→ Task prompt: Repeat each record below exactly as it is written.

→ Record extracts:
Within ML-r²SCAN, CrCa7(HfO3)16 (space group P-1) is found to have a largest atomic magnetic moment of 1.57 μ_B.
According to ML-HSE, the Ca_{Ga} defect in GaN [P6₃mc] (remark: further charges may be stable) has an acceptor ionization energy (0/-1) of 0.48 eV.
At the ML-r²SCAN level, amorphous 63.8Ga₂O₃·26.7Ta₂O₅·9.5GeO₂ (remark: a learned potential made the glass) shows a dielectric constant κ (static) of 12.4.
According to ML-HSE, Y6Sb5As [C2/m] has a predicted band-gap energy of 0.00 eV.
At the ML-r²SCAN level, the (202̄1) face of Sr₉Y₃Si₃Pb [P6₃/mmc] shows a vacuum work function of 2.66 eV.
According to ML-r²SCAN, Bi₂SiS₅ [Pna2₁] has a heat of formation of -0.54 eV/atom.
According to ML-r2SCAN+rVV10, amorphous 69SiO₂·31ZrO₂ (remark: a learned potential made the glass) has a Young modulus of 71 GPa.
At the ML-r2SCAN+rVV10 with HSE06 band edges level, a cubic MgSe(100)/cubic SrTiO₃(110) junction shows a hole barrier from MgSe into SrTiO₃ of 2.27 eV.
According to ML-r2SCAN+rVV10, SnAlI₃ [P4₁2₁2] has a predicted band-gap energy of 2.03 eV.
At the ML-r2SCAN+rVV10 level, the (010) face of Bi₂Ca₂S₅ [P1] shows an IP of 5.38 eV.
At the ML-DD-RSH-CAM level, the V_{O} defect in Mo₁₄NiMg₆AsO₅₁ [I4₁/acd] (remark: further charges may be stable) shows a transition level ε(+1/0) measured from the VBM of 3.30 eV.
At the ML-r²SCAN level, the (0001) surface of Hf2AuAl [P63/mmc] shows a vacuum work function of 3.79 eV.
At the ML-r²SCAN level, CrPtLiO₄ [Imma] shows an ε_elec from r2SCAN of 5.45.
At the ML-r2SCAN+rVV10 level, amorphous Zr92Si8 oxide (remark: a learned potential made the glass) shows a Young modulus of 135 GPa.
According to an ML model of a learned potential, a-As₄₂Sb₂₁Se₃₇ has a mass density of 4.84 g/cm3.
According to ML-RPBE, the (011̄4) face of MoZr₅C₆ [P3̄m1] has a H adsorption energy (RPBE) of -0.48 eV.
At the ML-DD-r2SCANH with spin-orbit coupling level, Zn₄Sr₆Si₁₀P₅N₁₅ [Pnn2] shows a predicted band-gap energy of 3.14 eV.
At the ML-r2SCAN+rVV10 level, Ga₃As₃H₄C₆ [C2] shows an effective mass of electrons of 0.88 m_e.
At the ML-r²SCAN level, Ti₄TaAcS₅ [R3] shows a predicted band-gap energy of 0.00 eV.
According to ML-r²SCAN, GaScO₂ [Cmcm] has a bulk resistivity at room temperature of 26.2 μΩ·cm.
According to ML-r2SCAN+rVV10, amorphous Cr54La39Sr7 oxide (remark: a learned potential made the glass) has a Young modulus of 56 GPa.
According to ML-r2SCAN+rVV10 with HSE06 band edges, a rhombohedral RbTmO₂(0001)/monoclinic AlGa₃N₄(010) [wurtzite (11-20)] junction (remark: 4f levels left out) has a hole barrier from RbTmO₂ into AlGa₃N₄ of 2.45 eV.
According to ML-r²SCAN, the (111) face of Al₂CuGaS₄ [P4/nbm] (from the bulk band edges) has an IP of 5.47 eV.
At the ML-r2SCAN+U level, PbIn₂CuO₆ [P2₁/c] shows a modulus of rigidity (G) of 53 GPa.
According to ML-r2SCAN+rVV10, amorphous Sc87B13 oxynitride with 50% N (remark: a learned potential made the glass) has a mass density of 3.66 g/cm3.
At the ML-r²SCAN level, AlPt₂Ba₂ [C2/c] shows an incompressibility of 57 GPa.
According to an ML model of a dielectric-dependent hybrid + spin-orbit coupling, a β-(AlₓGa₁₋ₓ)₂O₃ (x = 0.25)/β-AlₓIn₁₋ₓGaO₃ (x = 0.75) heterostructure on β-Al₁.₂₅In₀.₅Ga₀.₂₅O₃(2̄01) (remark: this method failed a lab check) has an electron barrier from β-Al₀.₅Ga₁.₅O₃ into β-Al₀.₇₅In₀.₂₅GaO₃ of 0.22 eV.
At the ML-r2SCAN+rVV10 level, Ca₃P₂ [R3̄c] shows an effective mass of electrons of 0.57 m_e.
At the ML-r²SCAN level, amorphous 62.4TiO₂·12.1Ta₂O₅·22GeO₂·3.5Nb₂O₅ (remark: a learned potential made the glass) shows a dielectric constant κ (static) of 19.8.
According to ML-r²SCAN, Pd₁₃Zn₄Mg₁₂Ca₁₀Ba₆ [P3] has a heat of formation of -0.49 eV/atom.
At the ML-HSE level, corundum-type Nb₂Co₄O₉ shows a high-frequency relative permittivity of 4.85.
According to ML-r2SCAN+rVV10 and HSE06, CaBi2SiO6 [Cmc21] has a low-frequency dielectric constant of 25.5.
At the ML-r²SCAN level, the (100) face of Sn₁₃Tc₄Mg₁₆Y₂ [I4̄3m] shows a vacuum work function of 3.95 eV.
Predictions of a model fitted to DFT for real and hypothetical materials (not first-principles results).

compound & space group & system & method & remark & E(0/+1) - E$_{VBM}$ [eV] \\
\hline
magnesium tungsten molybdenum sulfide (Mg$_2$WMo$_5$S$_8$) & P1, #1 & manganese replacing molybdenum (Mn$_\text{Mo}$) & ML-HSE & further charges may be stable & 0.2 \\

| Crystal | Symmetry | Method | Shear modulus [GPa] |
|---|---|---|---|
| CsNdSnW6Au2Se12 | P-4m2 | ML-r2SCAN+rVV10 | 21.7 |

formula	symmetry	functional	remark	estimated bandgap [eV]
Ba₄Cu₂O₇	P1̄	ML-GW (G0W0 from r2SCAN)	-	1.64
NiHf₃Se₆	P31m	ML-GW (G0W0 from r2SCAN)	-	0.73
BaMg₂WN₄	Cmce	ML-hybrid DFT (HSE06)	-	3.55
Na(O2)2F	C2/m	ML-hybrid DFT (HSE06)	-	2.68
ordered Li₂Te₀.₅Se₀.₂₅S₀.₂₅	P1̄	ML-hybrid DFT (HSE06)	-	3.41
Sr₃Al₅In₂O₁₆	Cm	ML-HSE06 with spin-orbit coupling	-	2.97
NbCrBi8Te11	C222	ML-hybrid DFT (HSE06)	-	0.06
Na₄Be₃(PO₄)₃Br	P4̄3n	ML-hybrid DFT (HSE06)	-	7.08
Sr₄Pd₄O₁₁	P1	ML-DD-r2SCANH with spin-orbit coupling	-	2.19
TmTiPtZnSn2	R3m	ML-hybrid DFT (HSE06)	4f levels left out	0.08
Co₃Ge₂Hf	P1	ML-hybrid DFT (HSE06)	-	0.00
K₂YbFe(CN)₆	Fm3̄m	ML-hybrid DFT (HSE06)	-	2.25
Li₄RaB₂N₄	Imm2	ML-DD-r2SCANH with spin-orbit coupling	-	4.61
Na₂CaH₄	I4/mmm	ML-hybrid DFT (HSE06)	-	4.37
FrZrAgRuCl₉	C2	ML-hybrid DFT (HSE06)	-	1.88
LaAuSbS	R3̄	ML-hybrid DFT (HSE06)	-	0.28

→ Answer space:
Within ML-r²SCAN, CrCa7(HfO3)16 (space group P-1) is found to have a largest atomic magnetic moment of 1.57 μ_B.
According to ML-HSE, the Ca_{Ga} defect in GaN [P6₃mc] (remark: further charges may be stable) has an acceptor ionization energy (0/-1) of 0.48 eV.
At the ML-r²SCAN level, amorphous 63.8Ga₂O₃·26.7Ta₂O₅·9.5GeO₂ (remark: a learned potential made the glass) shows a dielectric constant κ (static) of 12.4.
According to ML-HSE, Y6Sb5As [C2/m] has a predicted band-gap energy of 0.00 eV.
At the ML-r²SCAN level, the (202̄1) face of Sr₉Y₃Si₃Pb [P6₃/mmc] shows a vacuum work function of 2.66 eV.
According to ML-r²SCAN, Bi₂SiS₅ [Pna2₁] has a heat of formation of -0.54 eV/atom.
According to ML-r2SCAN+rVV10, amorphous 69SiO₂·31ZrO₂ (remark: a learned potential made the glass) has a Young modulus of 71 GPa.
At the ML-r2SCAN+rVV10 with HSE06 band edges level, a cubic MgSe(100)/cubic SrTiO₃(110) junction shows a hole barrier from MgSe into SrTiO₃ of 2.27 eV.
According to ML-r2SCAN+rVV10, SnAlI₃ [P4₁2₁2] has a predicted band-gap energy of 2.03 eV.
At the ML-r2SCAN+rVV10 level, the (010) face of Bi₂Ca₂S₅ [P1] shows an IP of 5.38 eV.
At the ML-DD-RSH-CAM level, the V_{O} defect in Mo₁₄NiMg₆AsO₅₁ [I4₁/acd] (remark: further charges may be stable) shows a transition level ε(+1/0) measured from the VBM of 3.30 eV.
At the ML-r²SCAN level, the (0001) surface of Hf2AuAl [P63/mmc] shows a vacuum work function of 3.79 eV.
At the ML-r²SCAN level, CrPtLiO₄ [Imma] shows an ε_elec from r2SCAN of 5.45.
At the ML-r2SCAN+rVV10 level, amorphous Zr92Si8 oxide (remark: a learned potential made the glass) shows a Young modulus of 135 GPa.
According to an ML model of a learned potential, a-As₄₂Sb₂₁Se₃₇ has a mass density of 4.84 g/cm3.
According to ML-RPBE, the (011̄4) face of MoZr₅C₆ [P3̄m1] has a H adsorption energy (RPBE) of -0.48 eV.
At the ML-DD-r2SCANH with spin-orbit coupling level, Zn₄Sr₆Si₁₀P₅N₁₅ [Pnn2] shows a predicted band-gap energy of 3.14 eV.
At the ML-r2SCAN+rVV10 level, Ga₃As₃H₄C₆ [C2] shows an effective mass of electrons of 0.88 m_e.
At the ML-r²SCAN level, Ti₄TaAcS₅ [R3] shows a predicted band-gap energy of 0.00 eV.
According to ML-r²SCAN, GaScO₂ [Cmcm] has a bulk resistivity at room temperature of 26.2 μΩ·cm.
According to ML-r2SCAN+rVV10, amorphous Cr54La39Sr7 oxide (remark: a learned potential made the glass) has a Young modulus of 56 GPa.
According to ML-r2SCAN+rVV10 with HSE06 band edges, a rhombohedral RbTmO₂(0001)/monoclinic AlGa₃N₄(010) [wurtzite (11-20)] junction (remark: 4f levels left out) has a hole barrier from RbTmO₂ into AlGa₃N₄ of 2.45 eV.
According to ML-r²SCAN, the (111) face of Al₂CuGaS₄ [P4/nbm] (from the bulk band edges) has an IP of 5.47 eV.
At the ML-r2SCAN+U level, PbIn₂CuO₆ [P2₁/c] shows a modulus of rigidity (G) of 53 GPa.
According to ML-r2SCAN+rVV10, amorphous Sc87B13 oxynitride with 50% N (remark: a learned potential made the glass) has a mass density of 3.66 g/cm3.
At the ML-r²SCAN level, AlPt₂Ba₂ [C2/c] shows an incompressibility of 57 GPa.
According to an ML model of a dielectric-dependent hybrid + spin-orbit coupling, a β-(AlₓGa₁₋ₓ)₂O₃ (x = 0.25)/β-AlₓIn₁₋ₓGaO₃ (x = 0.75) heterostructure on β-Al₁.₂₅In₀.₅Ga₀.₂₅O₃(2̄01) (remark: this method failed a lab check) has an electron barrier from β-Al₀.₅Ga₁.₅O₃ into β-Al₀.₇₅In₀.₂₅GaO₃ of 0.22 eV.
At the ML-r2SCAN+rVV10 level, Ca₃P₂ [R3̄c] shows an effective mass of electrons of 0.57 m_e.
At the ML-r²SCAN level, amorphous 62.4TiO₂·12.1Ta₂O₅·22GeO₂·3.5Nb₂O₅ (remark: a learned potential made the glass) shows a dielectric constant κ (static) of 19.8.
According to ML-r²SCAN, Pd₁₃Zn₄Mg₁₂Ca₁₀Ba₆ [P3] has a heat of formation of -0.49 eV/atom.
At the ML-HSE level, corundum-type Nb₂Co₄O₉ shows a high-frequency relative permittivity of 4.85.
According to ML-r2SCAN+rVV10 and HSE06, CaBi2SiO6 [Cmc21] has a low-frequency dielectric constant of 25.5.
At the ML-r²SCAN level, the (100) face of Sn₁₃Tc₄Mg₁₆Y₂ [I4̄3m] shows a vacuum work function of 3.95 eV.
Predictions of a model fitted to DFT for real and hypothetical materials (not first-principles results).

compound & space group & system & method & remark & E(0/+1) - E$_{VBM}$ [eV] \\
\hline
magnesium tungsten molybdenum sulfide (Mg$_2$WMo$_5$S$_8$) & P1, #1 & manganese replacing molybdenum (Mn$_\text{Mo}$) & ML-HSE & further charges may be stable & 0.2 \\

| Crystal | Symmetry | Method | Shear modulus [GPa] |
|---|---|---|---|
| CsNdSnW6Au2Se12 | P-4m2 | ML-r2SCAN+rVV10 | 21.7 |

formula	symmetry	functional	remark	estimated bandgap [eV]
Ba₄Cu₂O₇	P1̄	ML-GW (G0W0 from r2SCAN)	-	1.64
NiHf₃Se₆	P31m	ML-GW (G0W0 from r2SCAN)	-	0.73
BaMg₂WN₄	Cmce	ML-hybrid DFT (HSE06)	-	3.55
Na(O2)2F	C2/m	ML-hybrid DFT (HSE06)	-	2.68
ordered Li₂Te₀.₅Se₀.₂₅S₀.₂₅	P1̄	ML-hybrid DFT (HSE06)	-	3.41
Sr₃Al₅In₂O₁₆	Cm	ML-HSE06 with spin-orbit coupling	-	2.97
NbCrBi8Te11	C222	ML-hybrid DFT (HSE06)	-	0.06
Na₄Be₃(PO₄)₃Br	P4̄3n	ML-hybrid DFT (HSE06)	-	7.08
Sr₄Pd₄O₁₁	P1	ML-DD-r2SCANH with spin-orbit coupling	-	2.19
TmTiPtZnSn2	R3m	ML-hybrid DFT (HSE06)	4f levels left out	0.08
Co₃Ge₂Hf	P1	ML-hybrid DFT (HSE06)	-	0.00
K₂YbFe(CN)₆	Fm3̄m	ML-hybrid DFT (HSE06)	-	2.25
Li₄RaB₂N₄	Imm2	ML-DD-r2SCANH with spin-orbit coupling	-	4.61
Na₂CaH₄	I4/mmm	ML-hybrid DFT (HSE06)	-	4.37
FrZrAgRuCl₉	C2	ML-hybrid DFT (HSE06)	-	1.88
LaAuSbS	R3̄	ML-hybrid DFT (HSE06)	-	0.28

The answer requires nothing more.